- _ACTIVITY_
What is needed is a word-for-word restatement of all the entries.
+ + + + +
First-principles data

SbI3Cl6 in C2/m, temperature: 300, doping: 20 | r²SCAN with spin-orbit coupling | electron conductivity effective mass m*_c (n = 10²⁰ cm⁻³, T = 300 K) 3.49 mₑ | maximum n-type power factor at 300 K (τ = 10 fs) 4.6 μW/(cm K²) | best-axis power factor S²σ at optimal electron doping at 300 K for a relaxation time of 10 fs 8.5 μW/(cm K²) | transport effective mass of holes for p = 10²⁰ cm⁻³ at 300 K 26.12 mₑ | peak thermoelectric power factor (PF) for holes at 300 K with a constant relaxation time of 10 fs 0.9 μW/(cm K²) | best-axis power factor S²σ at optimal hole doping at 300 K for a relaxation time of 10 fs 2.3 μW/(cm K²)
LiCaSb in No. 62, temperature: 300, doping: 20 | DFT-r2SCAN | electron conductivity effective mass m*_c (n = 10²⁰ cm⁻³, T = 300 K) 0.52 mₑ | complexity factor (n-type, 10²⁰ carriers/cm³, 300 K) 4.3 | best-axis power factor S²σ at optimal electron doping at 300 K for a relaxation time of 10 fs 19.1 μW/(cm K²) | transport effective mass of holes for p = 10²⁰ cm⁻³ at 300 K 0.40 mₑ | Fermi surface complexity factor at 300 K for a hole concentration of 10²⁰ cm⁻³ 1.2 | best-axis power factor S²σ at optimal hole doping at 300 K for a relaxation time of 10 fs 3.5 μW/(cm K²)
Sr₃AsCl₃ in No. 221, temperature: 300, doping: 20 | r²SCAN with spin-orbit coupling | electron conductivity effective mass m*_c (n = 10²⁰ cm⁻³, T = 300 K) 0.52 mₑ | maximum n-type power factor at 300 K (τ = 10 fs) 11.5 μW/(cm K²) | best-axis power factor S²σ at optimal electron doping at 300 K for a relaxation time of 10 fs 11.5 μW/(cm K²) | transport effective mass of holes for p = 10²⁰ cm⁻³ at 300 K 0.60 mₑ | peak thermoelectric power factor (PF) for holes at 300 K with a constant relaxation time of 10 fs 5.5 μW/(cm K²) | best-axis power factor S²σ at optimal hole doping at 300 K for a relaxation time of 10 fs 5.5 μW/(cm K²)
RaBa2Sb2 in P-3m1, temperature: 300, doping: 20 | r²SCAN with spin-orbit coupling | electron conductivity effective mass m*_c (n = 10²⁰ cm⁻³, T = 300 K) 0.44 mₑ | maximum n-type power factor at 300 K (τ = 10 fs) 5.0 μW/(cm K²) | best-axis power factor S²σ at optimal electron doping at 300 K for a relaxation time of 10 fs 5.2 μW/(cm K²) | transport effective mass of holes for p = 10²⁰ cm⁻³ at 300 K 0.52 mₑ | peak thermoelectric power factor (PF) for holes at 300 K with a constant relaxation time of 10 fs 3.8 μW/(cm K²) | best-axis power factor S²σ at optimal hole doping at 300 K for a relaxation time of 10 fs 9.4 μW/(cm K²)
TlCuSb₂Te₄ in No. 36, temperature: 300, doping: 20 | DFT-r2SCAN | electron conductivity effective mass m*_c (n = 10²⁰ cm⁻³, T = 300 K) 0.32 mₑ | complexity factor (n-type, 10²⁰ carriers/cm³, 300 K) 2.6 | best-axis power factor S²σ at optimal electron doping at 300 K for a relaxation time of 10 fs 11.2 μW/(cm K²) | transport effective mass of holes for p = 10²⁰ cm⁻³ at 300 K 0.85 mₑ | Fermi surface complexity factor at 300 K for a hole concentration of 10²⁰ cm⁻³ 2.4 | best-axis power factor S²σ at optimal hole doping at 300 K for a relaxation time of 10 fs 21.7 μW/(cm K²)
BaAg₄TeSe₂ in No. 63, temperature: 300, doping: 20 | r²SCAN with spin-orbit coupling | electron conductivity effective mass m*_c (n = 10²⁰ cm⁻³, T = 300 K) 0.26 mₑ | maximum n-type power factor at 300 K (τ = 10 fs) 1.1 μW/(cm K²) | best-axis power factor S²σ at optimal electron doping at 300 K for a relaxation time of 10 fs 1.6 μW/(cm K²) | transport effective mass of holes for p = 10²⁰ cm⁻³ at 300 K 0.45 mₑ | peak thermoelectric power factor (PF) for holes at 300 K with a constant relaxation time of 10 fs 3.8 μW/(cm K²) | best-axis power factor S²σ at optimal hole doping at 300 K for a relaxation time of 10 fs 7.9 μW/(cm K²)
LiCaBi in No. 189, temperature: 300, doping: 20 | DFT-r2SCAN | electron conductivity effective mass m*_c (n = 10²⁰ cm⁻³, T = 300 K) 0.33 mₑ | complexity factor (n-type, 10²⁰ carriers/cm³, 300 K) 1.8 | best-axis power factor S²σ at optimal electron doping at 300 K for a relaxation time of 10 fs 9.7 μW/(cm K²) | transport effective mass of holes for p = 10²⁰ cm⁻³ at 300 K 0.43 mₑ | Fermi surface complexity factor at 300 K for a hole concentration of 10²⁰ cm⁻³ 1.4 | best-axis power factor S²σ at optimal hole doping at 300 K for a relaxation time of 10 fs 3.9 μW/(cm K²)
+ + + + +
- _ANSWER FOR THE TASK_
First-principles data

SbI3Cl6 in C2/m, temperature: 300, doping: 20 | r²SCAN with spin-orbit coupling | electron conductivity effective mass m*_c (n = 10²⁰ cm⁻³, T = 300 K) 3.49 mₑ | maximum n-type power factor at 300 K (τ = 10 fs) 4.6 μW/(cm K²) | best-axis power factor S²σ at optimal electron doping at 300 K for a relaxation time of 10 fs 8.5 μW/(cm K²) | transport effective mass of holes for p = 10²⁰ cm⁻³ at 300 K 26.12 mₑ | peak thermoelectric power factor (PF) for holes at 300 K with a constant relaxation time of 10 fs 0.9 μW/(cm K²) | best-axis power factor S²σ at optimal hole doping at 300 K for a relaxation time of 10 fs 2.3 μW/(cm K²)
LiCaSb in No. 62, temperature: 300, doping: 20 | DFT-r2SCAN | electron conductivity effective mass m*_c (n = 10²⁰ cm⁻³, T = 300 K) 0.52 mₑ | complexity factor (n-type, 10²⁰ carriers/cm³, 300 K) 4.3 | best-axis power factor S²σ at optimal electron doping at 300 K for a relaxation time of 10 fs 19.1 μW/(cm K²) | transport effective mass of holes for p = 10²⁰ cm⁻³ at 300 K 0.40 mₑ | Fermi surface complexity factor at 300 K for a hole concentration of 10²⁰ cm⁻³ 1.2 | best-axis power factor S²σ at optimal hole doping at 300 K for a relaxation time of 10 fs 3.5 μW/(cm K²)
Sr₃AsCl₃ in No. 221, temperature: 300, doping: 20 | r²SCAN with spin-orbit coupling | electron conductivity effective mass m*_c (n = 10²⁰ cm⁻³, T = 300 K) 0.52 mₑ | maximum n-type power factor at 300 K (τ = 10 fs) 11.5 μW/(cm K²) | best-axis power factor S²σ at optimal electron doping at 300 K for a relaxation time of 10 fs 11.5 μW/(cm K²) | transport effective mass of holes for p = 10²⁰ cm⁻³ at 300 K 0.60 mₑ | peak thermoelectric power factor (PF) for holes at 300 K with a constant relaxation time of 10 fs 5.5 μW/(cm K²) | best-axis power factor S²σ at optimal hole doping at 300 K for a relaxation time of 10 fs 5.5 μW/(cm K²)
RaBa2Sb2 in P-3m1, temperature: 300, doping: 20 | r²SCAN with spin-orbit coupling | electron conductivity effective mass m*_c (n = 10²⁰ cm⁻³, T = 300 K) 0.44 mₑ | maximum n-type power factor at 300 K (τ = 10 fs) 5.0 μW/(cm K²) | best-axis power factor S²σ at optimal electron doping at 300 K for a relaxation time of 10 fs 5.2 μW/(cm K²) | transport effective mass of holes for p = 10²⁰ cm⁻³ at 300 K 0.52 mₑ | peak thermoelectric power factor (PF) for holes at 300 K with a constant relaxation time of 10 fs 3.8 μW/(cm K²) | best-axis power factor S²σ at optimal hole doping at 300 K for a relaxation time of 10 fs 9.4 μW/(cm K²)
TlCuSb₂Te₄ in No. 36, temperature: 300, doping: 20 | DFT-r2SCAN | electron conductivity effective mass m*_c (n = 10²⁰ cm⁻³, T = 300 K) 0.32 mₑ | complexity factor (n-type, 10²⁰ carriers/cm³, 300 K) 2.6 | best-axis power factor S²σ at optimal electron doping at 300 K for a relaxation time of 10 fs 11.2 μW/(cm K²) | transport effective mass of holes for p = 10²⁰ cm⁻³ at 300 K 0.85 mₑ | Fermi surface complexity factor at 300 K for a hole concentration of 10²⁰ cm⁻³ 2.4 | best-axis power factor S²σ at optimal hole doping at 300 K for a relaxation time of 10 fs 21.7 μW/(cm K²)
BaAg₄TeSe₂ in No. 63, temperature: 300, doping: 20 | r²SCAN with spin-orbit coupling | electron conductivity effective mass m*_c (n = 10²⁰ cm⁻³, T = 300 K) 0.26 mₑ | maximum n-type power factor at 300 K (τ = 10 fs) 1.1 μW/(cm K²) | best-axis power factor S²σ at optimal electron doping at 300 K for a relaxation time of 10 fs 1.6 μW/(cm K²) | transport effective mass of holes for p = 10²⁰ cm⁻³ at 300 K 0.45 mₑ | peak thermoelectric power factor (PF) for holes at 300 K with a constant relaxation time of 10 fs 3.8 μW/(cm K²) | best-axis power factor S²σ at optimal hole doping at 300 K for a relaxation time of 10 fs 7.9 μW/(cm K²)
LiCaBi in No. 189, temperature: 300, doping: 20 | DFT-r2SCAN | electron conductivity effective mass m*_c (n = 10²⁰ cm⁻³, T = 300 K) 0.33 mₑ | complexity factor (n-type, 10²⁰ carriers/cm³, 300 K) 1.8 | best-axis power factor S²σ at optimal electron doping at 300 K for a relaxation time of 10 fs 9.7 μW/(cm K²) | transport effective mass of holes for p = 10²⁰ cm⁻³ at 300 K 0.43 mₑ | Fermi surface complexity factor at 300 K for a hole concentration of 10²⁰ cm⁻³ 1.4 | best-axis power factor S²σ at optimal hole doping at 300 K for a relaxation time of 10 fs 3.9 μW/(cm K²)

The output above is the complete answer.